■ **Your task**:
Output every line from the beginning of the records through the line that contains "Al -0.83 4.15 8.993", exactly as it appears.
__________________________________________________
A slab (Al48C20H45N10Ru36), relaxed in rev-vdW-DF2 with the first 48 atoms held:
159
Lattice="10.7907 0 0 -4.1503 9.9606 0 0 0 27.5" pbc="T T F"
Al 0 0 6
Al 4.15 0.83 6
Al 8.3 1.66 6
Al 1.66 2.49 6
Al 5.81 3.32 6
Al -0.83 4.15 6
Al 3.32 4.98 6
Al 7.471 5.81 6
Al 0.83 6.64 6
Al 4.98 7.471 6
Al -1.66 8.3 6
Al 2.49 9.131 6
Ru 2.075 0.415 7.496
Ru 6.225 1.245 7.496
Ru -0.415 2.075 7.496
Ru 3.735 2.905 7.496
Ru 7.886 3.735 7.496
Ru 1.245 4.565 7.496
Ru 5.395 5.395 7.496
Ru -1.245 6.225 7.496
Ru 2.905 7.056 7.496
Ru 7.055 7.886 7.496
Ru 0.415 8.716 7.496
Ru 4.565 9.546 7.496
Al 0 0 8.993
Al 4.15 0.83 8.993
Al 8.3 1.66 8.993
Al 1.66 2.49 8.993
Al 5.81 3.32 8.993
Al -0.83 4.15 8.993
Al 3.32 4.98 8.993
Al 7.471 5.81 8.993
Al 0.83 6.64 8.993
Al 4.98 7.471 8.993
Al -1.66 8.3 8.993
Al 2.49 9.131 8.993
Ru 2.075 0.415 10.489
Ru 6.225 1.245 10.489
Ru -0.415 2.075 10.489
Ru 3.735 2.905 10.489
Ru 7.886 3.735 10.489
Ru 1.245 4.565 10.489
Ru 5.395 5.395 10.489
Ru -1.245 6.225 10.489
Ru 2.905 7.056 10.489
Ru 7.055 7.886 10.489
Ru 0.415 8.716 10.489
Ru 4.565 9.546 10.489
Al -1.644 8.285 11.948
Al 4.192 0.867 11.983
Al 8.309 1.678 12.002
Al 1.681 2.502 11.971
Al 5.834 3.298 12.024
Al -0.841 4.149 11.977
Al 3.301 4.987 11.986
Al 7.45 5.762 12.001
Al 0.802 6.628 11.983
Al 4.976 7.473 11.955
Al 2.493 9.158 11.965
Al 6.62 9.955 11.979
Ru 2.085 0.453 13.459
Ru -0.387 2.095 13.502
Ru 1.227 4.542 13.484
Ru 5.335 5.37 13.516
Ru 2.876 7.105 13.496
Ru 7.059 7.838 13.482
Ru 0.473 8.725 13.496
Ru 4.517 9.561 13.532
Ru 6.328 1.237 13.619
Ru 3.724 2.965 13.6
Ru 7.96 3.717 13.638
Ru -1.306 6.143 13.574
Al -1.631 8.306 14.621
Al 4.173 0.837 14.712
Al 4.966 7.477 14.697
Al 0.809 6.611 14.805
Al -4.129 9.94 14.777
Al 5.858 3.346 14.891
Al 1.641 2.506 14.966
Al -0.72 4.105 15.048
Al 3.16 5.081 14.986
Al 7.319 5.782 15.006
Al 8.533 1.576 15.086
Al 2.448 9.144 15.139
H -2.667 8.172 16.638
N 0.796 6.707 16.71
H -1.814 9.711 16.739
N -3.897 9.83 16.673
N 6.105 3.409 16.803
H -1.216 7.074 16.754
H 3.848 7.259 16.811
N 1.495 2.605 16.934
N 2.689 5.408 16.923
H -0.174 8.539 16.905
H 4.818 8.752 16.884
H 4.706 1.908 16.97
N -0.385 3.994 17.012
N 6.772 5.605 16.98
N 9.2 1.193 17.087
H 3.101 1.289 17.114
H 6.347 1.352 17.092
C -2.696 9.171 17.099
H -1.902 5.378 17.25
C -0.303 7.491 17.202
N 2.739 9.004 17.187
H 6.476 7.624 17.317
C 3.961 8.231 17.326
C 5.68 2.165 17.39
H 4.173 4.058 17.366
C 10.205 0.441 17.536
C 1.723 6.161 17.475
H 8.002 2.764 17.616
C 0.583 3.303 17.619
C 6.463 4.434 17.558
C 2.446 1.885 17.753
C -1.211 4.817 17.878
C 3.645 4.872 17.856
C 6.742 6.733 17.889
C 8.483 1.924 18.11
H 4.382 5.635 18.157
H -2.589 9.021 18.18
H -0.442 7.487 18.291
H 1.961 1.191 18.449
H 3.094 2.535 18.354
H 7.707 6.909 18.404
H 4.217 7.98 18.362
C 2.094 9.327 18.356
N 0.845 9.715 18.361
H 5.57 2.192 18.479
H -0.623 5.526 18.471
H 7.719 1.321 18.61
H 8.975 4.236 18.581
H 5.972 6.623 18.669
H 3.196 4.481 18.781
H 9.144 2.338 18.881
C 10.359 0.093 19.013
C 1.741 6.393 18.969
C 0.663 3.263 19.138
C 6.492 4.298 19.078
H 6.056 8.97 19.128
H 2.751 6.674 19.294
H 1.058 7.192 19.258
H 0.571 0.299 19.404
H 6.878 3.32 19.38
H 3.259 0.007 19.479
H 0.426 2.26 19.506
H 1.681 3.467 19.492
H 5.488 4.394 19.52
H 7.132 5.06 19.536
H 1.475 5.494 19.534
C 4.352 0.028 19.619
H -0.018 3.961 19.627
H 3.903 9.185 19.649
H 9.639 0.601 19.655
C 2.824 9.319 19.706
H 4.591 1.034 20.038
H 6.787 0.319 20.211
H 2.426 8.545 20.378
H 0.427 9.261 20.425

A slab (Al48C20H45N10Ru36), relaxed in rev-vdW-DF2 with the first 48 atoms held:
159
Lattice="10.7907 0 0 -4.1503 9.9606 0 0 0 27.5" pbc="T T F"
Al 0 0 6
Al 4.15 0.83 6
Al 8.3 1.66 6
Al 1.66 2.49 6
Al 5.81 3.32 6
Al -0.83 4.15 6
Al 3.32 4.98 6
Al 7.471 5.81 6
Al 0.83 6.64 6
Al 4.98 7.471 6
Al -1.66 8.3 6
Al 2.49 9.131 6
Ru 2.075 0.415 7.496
__________________________________________________
■ **Finished exercise**:
A slab (Al48C20H45N10Ru36), relaxed in rev-vdW-DF2 with the first 48 atoms held:
159
Lattice="10.7907 0 0 -4.1503 9.9606 0 0 0 27.5" pbc="T T F"
Al 0 0 6
Al 4.15 0.83 6
Al 8.3 1.66 6
Al 1.66 2.49 6
Al 5.81 3.32 6
Al -0.83 4.15 6
Al 3.32 4.98 6
Al 7.471 5.81 6
Al 0.83 6.64 6
Al 4.98 7.471 6
Al -1.66 8.3 6
Al 2.49 9.131 6
Ru 2.075 0.415 7.496
Ru 6.225 1.245 7.496
Ru -0.415 2.075 7.496
Ru 3.735 2.905 7.496
Ru 7.886 3.735 7.496
Ru 1.245 4.565 7.496
Ru 5.395 5.395 7.496
Ru -1.245 6.225 7.496
Ru 2.905 7.056 7.496
Ru 7.055 7.886 7.496
Ru 0.415 8.716 7.496
Ru 4.565 9.546 7.496
Al 0 0 8.993
Al 4.15 0.83 8.993
Al 8.3 1.66 8.993
Al 1.66 2.49 8.993
Al 5.81 3.32 8.993
Al -0.83 4.15 8.993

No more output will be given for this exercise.